GOAL OF THE EXERCISE ▸ Look below for the line holding "Se 14.854 6.651 1.974" and the line holding "Se 9.895 3.82 5.31". Transcribe exactly those lines and all lines between them, nothing more.

===== PROVIDED INFORMATION

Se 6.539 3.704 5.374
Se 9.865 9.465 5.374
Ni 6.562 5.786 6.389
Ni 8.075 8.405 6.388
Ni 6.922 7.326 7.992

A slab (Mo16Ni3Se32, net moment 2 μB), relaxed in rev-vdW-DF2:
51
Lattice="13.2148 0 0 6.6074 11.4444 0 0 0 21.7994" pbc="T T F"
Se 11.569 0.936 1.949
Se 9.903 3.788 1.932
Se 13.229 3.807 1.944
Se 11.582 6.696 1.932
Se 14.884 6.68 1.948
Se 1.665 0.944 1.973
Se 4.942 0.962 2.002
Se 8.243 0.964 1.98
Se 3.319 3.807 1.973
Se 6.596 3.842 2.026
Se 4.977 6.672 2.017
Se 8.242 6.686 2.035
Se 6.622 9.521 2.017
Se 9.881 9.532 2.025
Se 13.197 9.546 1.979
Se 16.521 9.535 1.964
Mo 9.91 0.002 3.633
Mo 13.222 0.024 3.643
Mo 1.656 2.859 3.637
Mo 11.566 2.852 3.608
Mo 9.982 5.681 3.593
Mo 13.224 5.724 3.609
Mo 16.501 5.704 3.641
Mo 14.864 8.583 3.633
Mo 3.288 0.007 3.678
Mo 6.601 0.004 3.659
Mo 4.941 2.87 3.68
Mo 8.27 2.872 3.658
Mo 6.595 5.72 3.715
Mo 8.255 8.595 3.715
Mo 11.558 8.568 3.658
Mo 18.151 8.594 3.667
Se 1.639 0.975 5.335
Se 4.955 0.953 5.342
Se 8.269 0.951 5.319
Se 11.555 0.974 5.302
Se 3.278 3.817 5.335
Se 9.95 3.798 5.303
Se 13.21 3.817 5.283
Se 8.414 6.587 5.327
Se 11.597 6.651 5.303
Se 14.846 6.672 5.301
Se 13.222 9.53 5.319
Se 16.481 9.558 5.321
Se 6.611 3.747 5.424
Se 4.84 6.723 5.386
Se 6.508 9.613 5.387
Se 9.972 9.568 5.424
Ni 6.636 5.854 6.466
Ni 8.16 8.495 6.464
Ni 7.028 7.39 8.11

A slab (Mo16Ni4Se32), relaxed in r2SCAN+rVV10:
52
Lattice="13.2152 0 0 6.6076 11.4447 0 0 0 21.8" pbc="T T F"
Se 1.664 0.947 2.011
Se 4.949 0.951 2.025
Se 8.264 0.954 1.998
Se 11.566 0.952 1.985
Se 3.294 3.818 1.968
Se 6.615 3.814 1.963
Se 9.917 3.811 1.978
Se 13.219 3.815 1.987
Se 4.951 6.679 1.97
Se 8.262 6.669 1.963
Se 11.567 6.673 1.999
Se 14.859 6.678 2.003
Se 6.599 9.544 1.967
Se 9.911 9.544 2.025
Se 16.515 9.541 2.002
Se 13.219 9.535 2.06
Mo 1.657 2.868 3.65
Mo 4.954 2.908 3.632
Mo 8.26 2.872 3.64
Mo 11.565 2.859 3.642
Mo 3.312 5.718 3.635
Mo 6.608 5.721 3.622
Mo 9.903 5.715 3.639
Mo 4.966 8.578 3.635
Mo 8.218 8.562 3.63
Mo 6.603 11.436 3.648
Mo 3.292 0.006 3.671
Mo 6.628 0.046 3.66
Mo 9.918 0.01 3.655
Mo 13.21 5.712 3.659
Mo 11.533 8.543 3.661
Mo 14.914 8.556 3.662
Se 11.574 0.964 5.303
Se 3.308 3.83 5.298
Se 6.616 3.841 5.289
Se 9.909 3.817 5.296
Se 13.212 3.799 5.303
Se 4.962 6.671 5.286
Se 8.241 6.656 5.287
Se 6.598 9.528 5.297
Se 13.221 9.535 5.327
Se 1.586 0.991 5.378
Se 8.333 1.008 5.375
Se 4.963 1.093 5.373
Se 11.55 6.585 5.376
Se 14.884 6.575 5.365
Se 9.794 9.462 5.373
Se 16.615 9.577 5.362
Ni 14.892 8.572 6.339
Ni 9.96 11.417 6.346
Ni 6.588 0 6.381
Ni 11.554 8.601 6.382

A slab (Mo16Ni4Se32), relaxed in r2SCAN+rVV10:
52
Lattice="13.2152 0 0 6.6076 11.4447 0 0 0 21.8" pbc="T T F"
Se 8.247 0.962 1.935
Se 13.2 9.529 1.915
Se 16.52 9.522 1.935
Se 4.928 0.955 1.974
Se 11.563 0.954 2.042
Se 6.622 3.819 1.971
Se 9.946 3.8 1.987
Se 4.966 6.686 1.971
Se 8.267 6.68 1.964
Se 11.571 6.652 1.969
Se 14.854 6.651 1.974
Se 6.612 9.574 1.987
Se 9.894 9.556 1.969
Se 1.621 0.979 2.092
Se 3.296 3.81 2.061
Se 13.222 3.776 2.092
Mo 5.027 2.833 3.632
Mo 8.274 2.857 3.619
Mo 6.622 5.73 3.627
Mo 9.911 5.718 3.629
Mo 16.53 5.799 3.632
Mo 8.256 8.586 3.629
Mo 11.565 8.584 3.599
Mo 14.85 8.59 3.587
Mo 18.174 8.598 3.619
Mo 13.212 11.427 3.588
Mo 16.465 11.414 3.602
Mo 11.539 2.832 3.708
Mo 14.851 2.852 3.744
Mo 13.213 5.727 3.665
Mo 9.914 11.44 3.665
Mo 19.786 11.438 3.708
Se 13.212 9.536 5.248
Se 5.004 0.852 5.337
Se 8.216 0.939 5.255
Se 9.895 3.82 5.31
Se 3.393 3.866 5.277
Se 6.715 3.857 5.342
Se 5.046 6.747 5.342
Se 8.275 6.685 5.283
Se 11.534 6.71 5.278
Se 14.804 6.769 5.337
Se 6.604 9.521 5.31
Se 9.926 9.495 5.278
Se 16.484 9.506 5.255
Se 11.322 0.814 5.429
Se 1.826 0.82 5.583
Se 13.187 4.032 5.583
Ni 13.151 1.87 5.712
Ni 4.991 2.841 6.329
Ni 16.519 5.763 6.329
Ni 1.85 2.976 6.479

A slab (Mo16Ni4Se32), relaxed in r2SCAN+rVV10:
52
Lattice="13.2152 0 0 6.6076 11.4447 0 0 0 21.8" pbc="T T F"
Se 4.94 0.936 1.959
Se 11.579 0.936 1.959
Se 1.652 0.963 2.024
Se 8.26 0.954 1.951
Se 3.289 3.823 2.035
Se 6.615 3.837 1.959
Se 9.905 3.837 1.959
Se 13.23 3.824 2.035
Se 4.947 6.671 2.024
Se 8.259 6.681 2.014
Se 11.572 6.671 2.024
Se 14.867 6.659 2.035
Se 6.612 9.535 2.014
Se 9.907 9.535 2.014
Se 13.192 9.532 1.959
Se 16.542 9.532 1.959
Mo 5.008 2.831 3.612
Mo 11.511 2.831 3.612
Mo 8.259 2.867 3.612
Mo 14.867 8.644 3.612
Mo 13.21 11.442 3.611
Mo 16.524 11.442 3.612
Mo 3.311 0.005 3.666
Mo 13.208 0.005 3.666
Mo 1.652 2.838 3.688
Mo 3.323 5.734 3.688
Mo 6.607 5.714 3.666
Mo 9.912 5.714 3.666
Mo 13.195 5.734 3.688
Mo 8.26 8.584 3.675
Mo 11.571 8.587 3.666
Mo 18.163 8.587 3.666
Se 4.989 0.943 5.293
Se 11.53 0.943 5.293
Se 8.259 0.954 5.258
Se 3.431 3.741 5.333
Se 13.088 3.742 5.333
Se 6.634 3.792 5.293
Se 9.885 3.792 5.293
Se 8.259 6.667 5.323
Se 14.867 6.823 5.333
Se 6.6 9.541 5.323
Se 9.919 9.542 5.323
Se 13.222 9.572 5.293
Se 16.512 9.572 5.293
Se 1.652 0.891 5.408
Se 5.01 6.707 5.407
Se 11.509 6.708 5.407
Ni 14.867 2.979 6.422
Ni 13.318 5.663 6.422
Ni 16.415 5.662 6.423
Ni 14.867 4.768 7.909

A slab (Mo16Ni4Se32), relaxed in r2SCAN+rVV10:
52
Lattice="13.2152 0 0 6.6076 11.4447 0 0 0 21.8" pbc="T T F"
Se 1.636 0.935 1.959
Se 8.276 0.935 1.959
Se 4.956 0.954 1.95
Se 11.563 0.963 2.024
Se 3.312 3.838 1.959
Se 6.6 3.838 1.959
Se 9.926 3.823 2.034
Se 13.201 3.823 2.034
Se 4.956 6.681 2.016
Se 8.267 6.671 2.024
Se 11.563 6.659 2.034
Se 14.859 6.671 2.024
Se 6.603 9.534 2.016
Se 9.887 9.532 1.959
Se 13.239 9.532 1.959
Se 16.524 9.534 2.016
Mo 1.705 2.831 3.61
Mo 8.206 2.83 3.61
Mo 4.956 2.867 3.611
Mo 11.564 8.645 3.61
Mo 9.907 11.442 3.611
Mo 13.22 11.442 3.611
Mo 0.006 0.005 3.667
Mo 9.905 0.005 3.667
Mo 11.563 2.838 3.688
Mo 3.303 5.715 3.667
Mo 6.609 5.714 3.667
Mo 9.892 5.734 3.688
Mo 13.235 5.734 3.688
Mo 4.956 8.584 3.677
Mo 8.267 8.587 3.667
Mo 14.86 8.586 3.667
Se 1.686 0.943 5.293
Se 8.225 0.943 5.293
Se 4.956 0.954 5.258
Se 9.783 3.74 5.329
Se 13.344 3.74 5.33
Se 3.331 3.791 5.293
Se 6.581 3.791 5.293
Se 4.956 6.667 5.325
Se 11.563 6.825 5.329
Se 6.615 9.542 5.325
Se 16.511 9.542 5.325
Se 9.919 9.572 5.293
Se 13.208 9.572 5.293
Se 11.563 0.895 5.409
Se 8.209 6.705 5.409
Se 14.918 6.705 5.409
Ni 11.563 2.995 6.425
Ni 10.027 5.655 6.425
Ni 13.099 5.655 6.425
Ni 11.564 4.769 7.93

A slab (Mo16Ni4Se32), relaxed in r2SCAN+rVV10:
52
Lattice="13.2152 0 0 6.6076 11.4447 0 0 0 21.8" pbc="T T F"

==========

RESULT OF THE TASK ▸
Se 14.854 6.651 1.974
Se 6.612 9.574 1.987
Se 9.894 9.556 1.969
Se 1.621 0.979 2.092
Se 3.296 3.81 2.061
Se 13.222 3.776 2.092
Mo 5.027 2.833 3.632
Mo 8.274 2.857 3.619
Mo 6.622 5.73 3.627
Mo 9.911 5.718 3.629
Mo 16.53 5.799 3.632
Mo 8.256 8.586 3.629
Mo 11.565 8.584 3.599
Mo 14.85 8.59 3.587
Mo 18.174 8.598 3.619
Mo 13.212 11.427 3.588
Mo 16.465 11.414 3.602
Mo 11.539 2.832 3.708
Mo 14.851 2.852 3.744
Mo 13.213 5.727 3.665
Mo 9.914 11.44 3.665
Mo 19.786 11.438 3.708
Se 13.212 9.536 5.248
Se 5.004 0.852 5.337
Se 8.216 0.939 5.255
Se 9.895 3.82 5.31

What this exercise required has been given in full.